Below are records; count the lines that hold the string "Pnma" and give only the count.

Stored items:
★ ★ ★ ★

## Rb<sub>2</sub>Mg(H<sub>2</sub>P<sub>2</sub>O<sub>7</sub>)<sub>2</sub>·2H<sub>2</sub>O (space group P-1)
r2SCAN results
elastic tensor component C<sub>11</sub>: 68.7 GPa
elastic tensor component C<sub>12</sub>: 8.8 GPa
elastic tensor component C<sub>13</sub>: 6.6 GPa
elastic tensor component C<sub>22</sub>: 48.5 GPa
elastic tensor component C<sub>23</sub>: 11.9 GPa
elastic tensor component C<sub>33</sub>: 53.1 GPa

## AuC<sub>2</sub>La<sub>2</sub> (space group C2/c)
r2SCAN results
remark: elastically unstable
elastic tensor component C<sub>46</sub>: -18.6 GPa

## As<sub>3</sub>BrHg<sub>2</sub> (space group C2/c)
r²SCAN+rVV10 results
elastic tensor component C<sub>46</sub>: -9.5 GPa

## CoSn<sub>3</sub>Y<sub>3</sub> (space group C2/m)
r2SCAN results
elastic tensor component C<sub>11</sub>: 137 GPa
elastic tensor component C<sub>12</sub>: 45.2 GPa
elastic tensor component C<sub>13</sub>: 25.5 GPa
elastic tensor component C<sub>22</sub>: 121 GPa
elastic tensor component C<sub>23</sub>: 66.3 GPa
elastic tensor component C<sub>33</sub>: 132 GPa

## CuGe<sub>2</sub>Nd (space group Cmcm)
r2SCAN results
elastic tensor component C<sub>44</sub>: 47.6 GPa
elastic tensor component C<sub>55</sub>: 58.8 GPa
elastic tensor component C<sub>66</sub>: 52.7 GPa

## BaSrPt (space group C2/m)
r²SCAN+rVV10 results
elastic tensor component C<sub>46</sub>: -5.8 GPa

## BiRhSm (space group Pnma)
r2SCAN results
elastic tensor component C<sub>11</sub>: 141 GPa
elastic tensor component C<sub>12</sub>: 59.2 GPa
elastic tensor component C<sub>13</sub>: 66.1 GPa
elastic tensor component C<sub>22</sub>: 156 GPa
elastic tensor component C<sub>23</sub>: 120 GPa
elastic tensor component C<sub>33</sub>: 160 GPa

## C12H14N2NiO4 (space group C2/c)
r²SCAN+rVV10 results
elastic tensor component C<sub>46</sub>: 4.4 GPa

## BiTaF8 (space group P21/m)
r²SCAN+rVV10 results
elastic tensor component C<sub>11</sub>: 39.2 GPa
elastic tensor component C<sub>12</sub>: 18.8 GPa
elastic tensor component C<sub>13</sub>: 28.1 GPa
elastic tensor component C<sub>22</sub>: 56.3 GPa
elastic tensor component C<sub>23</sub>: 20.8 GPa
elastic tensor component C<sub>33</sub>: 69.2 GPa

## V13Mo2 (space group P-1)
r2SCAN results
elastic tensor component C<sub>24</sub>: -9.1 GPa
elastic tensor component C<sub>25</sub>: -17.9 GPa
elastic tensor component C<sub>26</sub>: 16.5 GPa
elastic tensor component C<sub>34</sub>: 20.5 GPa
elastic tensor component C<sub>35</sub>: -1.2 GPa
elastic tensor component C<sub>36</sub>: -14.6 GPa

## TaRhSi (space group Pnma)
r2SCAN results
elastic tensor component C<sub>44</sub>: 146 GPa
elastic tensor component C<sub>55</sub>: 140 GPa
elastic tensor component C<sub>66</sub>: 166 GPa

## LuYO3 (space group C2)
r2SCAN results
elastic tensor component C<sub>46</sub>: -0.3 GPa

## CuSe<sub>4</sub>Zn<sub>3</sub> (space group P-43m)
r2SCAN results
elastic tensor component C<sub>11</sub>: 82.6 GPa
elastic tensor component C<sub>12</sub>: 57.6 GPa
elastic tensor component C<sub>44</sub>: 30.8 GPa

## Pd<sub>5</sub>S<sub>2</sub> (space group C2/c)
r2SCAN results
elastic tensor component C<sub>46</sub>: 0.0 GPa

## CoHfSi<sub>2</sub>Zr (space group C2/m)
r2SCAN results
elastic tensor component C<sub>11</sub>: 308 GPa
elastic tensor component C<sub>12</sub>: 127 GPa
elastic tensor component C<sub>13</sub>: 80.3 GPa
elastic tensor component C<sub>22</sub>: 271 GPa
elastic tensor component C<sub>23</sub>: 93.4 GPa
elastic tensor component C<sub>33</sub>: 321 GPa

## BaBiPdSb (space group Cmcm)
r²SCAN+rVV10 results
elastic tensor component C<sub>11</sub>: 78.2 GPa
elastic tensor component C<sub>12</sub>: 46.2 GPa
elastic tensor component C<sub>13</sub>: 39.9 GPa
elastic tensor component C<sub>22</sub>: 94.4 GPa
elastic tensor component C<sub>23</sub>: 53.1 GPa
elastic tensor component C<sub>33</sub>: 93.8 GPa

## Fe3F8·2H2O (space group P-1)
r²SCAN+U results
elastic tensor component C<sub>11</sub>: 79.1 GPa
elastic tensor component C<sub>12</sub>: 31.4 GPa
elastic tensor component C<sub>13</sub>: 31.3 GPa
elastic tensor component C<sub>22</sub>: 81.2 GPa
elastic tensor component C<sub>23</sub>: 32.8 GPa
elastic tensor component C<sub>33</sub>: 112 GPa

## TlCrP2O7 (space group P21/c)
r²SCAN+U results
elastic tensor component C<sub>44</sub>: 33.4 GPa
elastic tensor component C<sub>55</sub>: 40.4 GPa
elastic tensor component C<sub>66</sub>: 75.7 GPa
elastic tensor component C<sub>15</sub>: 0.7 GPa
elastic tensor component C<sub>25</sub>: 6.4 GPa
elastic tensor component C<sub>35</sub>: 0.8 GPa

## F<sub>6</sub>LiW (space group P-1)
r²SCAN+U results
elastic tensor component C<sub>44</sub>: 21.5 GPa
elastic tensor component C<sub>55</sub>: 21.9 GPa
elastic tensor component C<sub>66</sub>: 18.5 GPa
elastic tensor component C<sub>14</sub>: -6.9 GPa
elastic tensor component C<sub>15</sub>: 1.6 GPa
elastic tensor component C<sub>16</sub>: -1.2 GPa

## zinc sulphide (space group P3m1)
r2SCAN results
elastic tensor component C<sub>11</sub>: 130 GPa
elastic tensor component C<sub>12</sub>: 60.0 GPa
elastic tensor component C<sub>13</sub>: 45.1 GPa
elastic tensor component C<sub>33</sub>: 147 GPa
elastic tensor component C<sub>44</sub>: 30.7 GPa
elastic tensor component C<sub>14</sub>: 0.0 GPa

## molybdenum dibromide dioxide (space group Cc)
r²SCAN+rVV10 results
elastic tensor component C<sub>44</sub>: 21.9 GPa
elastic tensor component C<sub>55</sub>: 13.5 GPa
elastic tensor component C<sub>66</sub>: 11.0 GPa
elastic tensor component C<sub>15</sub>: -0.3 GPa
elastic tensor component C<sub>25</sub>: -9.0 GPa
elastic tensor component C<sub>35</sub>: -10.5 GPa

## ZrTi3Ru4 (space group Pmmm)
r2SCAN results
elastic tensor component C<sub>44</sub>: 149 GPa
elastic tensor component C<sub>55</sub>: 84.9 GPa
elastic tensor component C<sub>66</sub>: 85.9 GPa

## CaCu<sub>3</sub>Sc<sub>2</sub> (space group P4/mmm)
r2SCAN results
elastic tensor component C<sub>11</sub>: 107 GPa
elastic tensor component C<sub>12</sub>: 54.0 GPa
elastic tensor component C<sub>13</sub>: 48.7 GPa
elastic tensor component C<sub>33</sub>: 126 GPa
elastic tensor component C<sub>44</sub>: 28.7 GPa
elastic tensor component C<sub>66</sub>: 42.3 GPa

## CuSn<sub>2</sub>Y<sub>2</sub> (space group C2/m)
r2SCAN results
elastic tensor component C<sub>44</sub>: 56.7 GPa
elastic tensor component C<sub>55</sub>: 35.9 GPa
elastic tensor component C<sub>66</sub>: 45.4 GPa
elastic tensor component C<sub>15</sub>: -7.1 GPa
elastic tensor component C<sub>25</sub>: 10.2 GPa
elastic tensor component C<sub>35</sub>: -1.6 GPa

★ ★ ★ ★

Answer box: 2